BRIEF
Only the lines below between the ones containing "Ag2EuTe2 (P-3m1, trigonal);" and "GaMnNbO6 (P42nm, tetragonal);", inclusive, are to be reproduced, each exactly as it stands.

(Saved entries)
Simulation summary

Task: estimate the LDA result for Sc2TeS (P4/mmm).
Answer: average DOS within approximately ±0.2 eV of the Fermi level 0.608 states/eV per atom, average band velocity magnitude at EF 5.964 10⁵ m/s, GH 41.79 GPa, modulus of elasticity (Hill average) 108.7 GPa, elastic stiffness constant C11 147.3 GPa and elastic stiffness constant C12 100.6 GPa

Q: What does PET-MAD-S 1.6 (machine-learned potential) give for TaW2Re4 (I4mm) (remark: without LO-TO splitting)?
A: The highest optical phonon frequency at Γ is 178 cm^-1.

Computed values

AlFe2Mn (Immm, orthorhombic); DFT (r2SCAN); number of electrons in occupied 3d states per Fe atom 6.8; occupied Fe 3d band center relative to the Fermi level -2.53 eV; number of electrons in occupied 3d states per Mn atom 5.7; occupied Mn 3d band center relative to the Fermi level -2.77 eV; number of electrons in occupied 3p states per Al atom 2.7; occupied Al 3p band center relative to the Fermi level -3.60 eV
ZrPdGa5 (P4/mmm); DFT (r2SCAN); number of electrons in occupied 4p states per Ga atom 2.0; occupied Ga 4p band center relative to the Fermi level -4.19 eV
Ga3Pt7 (C2/m, monoclinic); DFT (r2SCAN); number of electrons in occupied 5d states per Pt atom 9.0; occupied Pt 5d band center relative to the Fermi level -3.38 eV; number of electrons in occupied 4s states per Ga atom 1.2; occupied Ga 4s band center relative to the Fermi level -7.68 eV; number of electrons in occupied 4p states per Ga atom 2.2; occupied Ga 4p band center relative to the Fermi level -4.88 eV
CaLa2Ag9 (R-3m); DFT (r2SCAN); number of electrons in occupied 5d states per La atom 2.4; occupied La 5d band center relative to the Fermi level -2.05 eV; number of electrons in occupied 4f states per La atom 0.2; occupied La 4f band center relative to the Fermi level -1.88 eV; number of electrons in occupied 4d states per Ag atom 9.8; occupied Ag 4d band center relative to the Fermi level -4.99 eV
Cu14PdPt (Amm2, orthorhombic); DFT (r2SCAN); number of electrons in occupied 4d states per Pd atom 9.5; occupied Pd 4d band center relative to the Fermi level -3.20 eV; number of electrons in occupied 5d states per Pt atom 9.2; occupied Pt 5d band center relative to the Fermi level -3.46 eV; number of electrons in occupied 3d states per Cu atom 9.8; occupied Cu 3d band center relative to the Fermi level -2.85 eV
Ga2NiY (Cmcm, orthorhombic); DFT (r2SCAN); number of electrons in occupied 4p states per Ga atom 2.3; occupied Ga 4p band center relative to the Fermi level -2.93 eV
Cl4CuRb3 (Pmn21, orthorhombic); r²SCAN+rVV10; number of electrons in occupied 4p states per Rb atom 6.0; mean energy of the filled rubidium 4p states measured from the valence band edge -10.65 eV; number of electrons in occupied 3d states per Cu atom 9.8; mean energy of the filled copper 3d states measured from the valence band edge -0.68 eV; number of electrons in occupied 3p states per Cl atom 5.8; mean energy of the filled chlorine 3p states measured from the valence band edge -3.04 eV
Dy2Rb3S6Sm (C2/m, monoclinic); r²SCAN+rVV10; number of electrons in occupied 4p states per Rb atom 6.0; mean energy of the filled rubidium 4p states measured from the valence band edge -10.10 eV; number of electrons in occupied 5d states per Sm atom 1.8; number of electrons in occupied 5d states per Dy atom 1.8; number of electrons in occupied 3p states per S atom 4.9; mean energy of the filled sulfur 3p states measured from the valence band edge -1.39 eV
Zr5CuIn4 (P4/mmm); DFT (r2SCAN); number of electrons in occupied 4d states per Zr atom 3.2; occupied Zr 4d band center relative to the Fermi level -1.64 eV; number of electrons in occupied 3d states per Cu atom 9.6; occupied Cu 3d band center relative to the Fermi level -3.35 eV; number of electrons in occupied 5s states per In atom 1.1; occupied In 5s band center relative to the Fermi level -6.19 eV
F6InLiTl2 (Fm-3m, cubic); DFT (r2SCAN); number of electrons in occupied 5p states per In atom 0.6; mean energy of the filled indium 5p states measured from the valence band edge -4.01 eV; number of electrons in occupied 2p states per F atom 5.6; mean energy of the filled fluorine 2p states measured from the valence band edge -2.65 eV
orthorhombic FeGaO3; r²SCAN+U; number of electrons in occupied 2p states per O atom 5.1; mean energy of the filled oxygen 2p states measured from the valence band edge -2.89 eV
Au2CuPd3 (Cmmm, orthorhombic); DFT (r2SCAN); number of electrons in occupied 4d states per Pd atom 9.4; occupied Pd 4d band center relative to the Fermi level -2.19 eV; number of electrons in occupied 3d states per Cu atom 9.8; occupied Cu 3d band center relative to the Fermi level -1.97 eV; number of electrons in occupied 5d states per Au atom 9.7; occupied Au 5d band center relative to the Fermi level -4.12 eV
CaF11Sn2 (Ibam, orthorhombic); DFT (r2SCAN); number of electrons in occupied 5s states per Sn atom 0.5; mean energy of the filled tin 5s states measured from the valence band edge -5.94 eV; number of electrons in occupied 5p states per Sn atom 0.6; mean energy of the filled tin 5p states measured from the valence band edge -3.35 eV; number of electrons in occupied 2p states per F atom 5.6; mean energy of the filled fluorine 2p states measured from the valence band edge -1.69 eV
Ag2EuTe2 (P-3m1, trigonal); r²SCAN+rVV10; number of electrons in occupied 4d states per Ag atom 9.8; mean energy of the filled silver 4d states measured from the valence band edge -5.20 eV; number of electrons in occupied 5d states per Eu atom 1.5; number of electrons in occupied 4f states per Eu atom 7.0; mean energy of the filled europium 4f states measured from the valence band edge -0.31 eV; number of electrons in occupied 5s states per Te atom 1.7
GaMnNbO6 (P42nm, tetragonal); r²SCAN+U; number of electrons in occupied 3d states per Mn atom 4.7; mean energy of the filled manganese 3d states measured from the valence band edge -4.24 eV; number of electrons in occupied 4s states per Ga atom 0.5; mean energy of the filled gallium 4s states measured from the valence band edge -6.36 eV; number of electrons in occupied 4p states per Ga atom 0.7; mean energy of the filled gallium 4p states measured from the valence band edge -4.41 eV
CdGaF5·7H2O (P-1, triclinic); r²SCAN+rVV10; number of electrons in occupied 2p states per O atom 5.1; mean energy of the filled oxygen 2p states measured from the valence band edge -3.22 eV; number of electrons in occupied 1s states per H atom 0.3; mean energy of the filled hydrogen 1s states measured from the valence band edge -6.32 eV; number of electrons in occupied 2p states per F atom 5.6; mean energy of the filled fluorine 2p states measured from the valence band edge -2.39 eV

SOLUTION FOR THIS PROBLEM
Ag2EuTe2 (P-3m1, trigonal); r²SCAN+rVV10; number of electrons in occupied 4d states per Ag atom 9.8; mean energy of the filled silver 4d states measured from the valence band edge -5.20 eV; number of electrons in occupied 5d states per Eu atom 1.5; number of electrons in occupied 4f states per Eu atom 7.0; mean energy of the filled europium 4f states measured from the valence band edge -0.31 eV; number of electrons in occupied 5s states per Te atom 1.7
GaMnNbO6 (P42nm, tetragonal); r²SCAN+U; number of electrons in occupied 3d states per Mn atom 4.7; mean energy of the filled manganese 3d states measured from the valence band edge -4.24 eV; number of electrons in occupied 4s states per Ga atom 0.5; mean energy of the filled gallium 4s states measured from the valence band edge -6.36 eV; number of electrons in occupied 4p states per Ga atom 0.7; mean energy of the filled gallium 4p states measured from the valence band edge -4.41 eV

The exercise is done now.